- **Task instructions**: In the material below, the lines containing the word "added" are required; copy each of them.

- **Input data**:
{"formula": "Sc6Sb5Te", "sg": "C2/m, no. 12", "case": "interstitial Si (Si_i)", "xc": "r2SCAN+rVV10", "binding energy of a single interstitial Si atom [eV]": -3.05, "partial atomic volume of a single added Si atom [Å^3]": 21.2, "ΔM_tot of the cell on adding one Si atom [μB]": 0.00}
{"formula": "Hf4SiN3", "sg": "P63/mmc", "case": "interstitial Si", "xc": "DFT (r2SCAN)", "remark": "with the framework broken", "binding energy of a single interstitial Si atom [eV]": -0.44}
{"formula": "TaNi6Al", "sg": "P63/mmc, no. 194", "case": "interstitial Si (Si_i)", "xc": "DFT (r2SCAN)", "remark": "with the framework broken", "binding energy of a single interstitial Si atom [eV]": -2.77}
{"formula": "Nb4N5", "sg": "I4/m, no. 87", "case": "interstitial Si (Si_i)", "xc": "DFT (r2SCAN)", "binding energy of a single interstitial Si atom [eV]": -1.53, "partial atomic volume of a single added Si atom [Å^3]": 2.9, "ΔM_tot of the cell on adding one Si atom [μB]": 0.00}
{"formula": "Sr2Fe2OSe2F2", "sg": "I4/mmm, no. 139", "case": "interstitial Si (Si_i)", "xc": "DFT (r2SCAN)", "remark": "with the framework broken", "binding energy of a single interstitial Si atom [eV]": -2.98}
{"formula": "Fe4Pt", "sg": "I4/m, no. 87", "case": "interstitial Si (Si_i)", "xc": "DFT (r2SCAN)", "remark": "with the framework broken", "binding energy of a single interstitial Si atom [eV]": -3.06}
{"formula": "HfAs2", "sg": "Pnma", "case": "interstitial Si", "xc": "DFT (r2SCAN)", "remark": "with a doubt in its output", "binding energy of a single interstitial Si atom [eV]": -4.01}
{"formula": "Gd2W4O15", "sg": "P21/c, no. 14", "case": "interstitial Si (Si_i)", "xc": "DFT (r2SCAN)", "remark": "with the framework broken", "binding energy of a single interstitial Si atom [eV]": -1.15}
{"formula": "Ti3Ni7", "sg": "C2/m", "case": "interstitial Si", "xc": "DFT (r2SCAN)", "remark": "with the framework broken", "binding energy of a single interstitial Si atom [eV]": -0.89}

- **Completed exercise**:
{"formula": "Sc6Sb5Te", "sg": "C2/m, no. 12", "case": "interstitial Si (Si_i)", "xc": "r2SCAN+rVV10", "binding energy of a single interstitial Si atom [eV]": -3.05, "partial atomic volume of a single added Si atom [Å^3]": 21.2, "ΔM_tot of the cell on adding one Si atom [μB]": 0.00}
{"formula": "Nb4N5", "sg": "I4/m, no. 87", "case": "interstitial Si (Si_i)", "xc": "DFT (r2SCAN)", "binding energy of a single interstitial Si atom [eV]": -1.53, "partial atomic volume of a single added Si atom [Å^3]": 2.9, "ΔM_tot of the cell on adding one Si atom [μB]": 0.00}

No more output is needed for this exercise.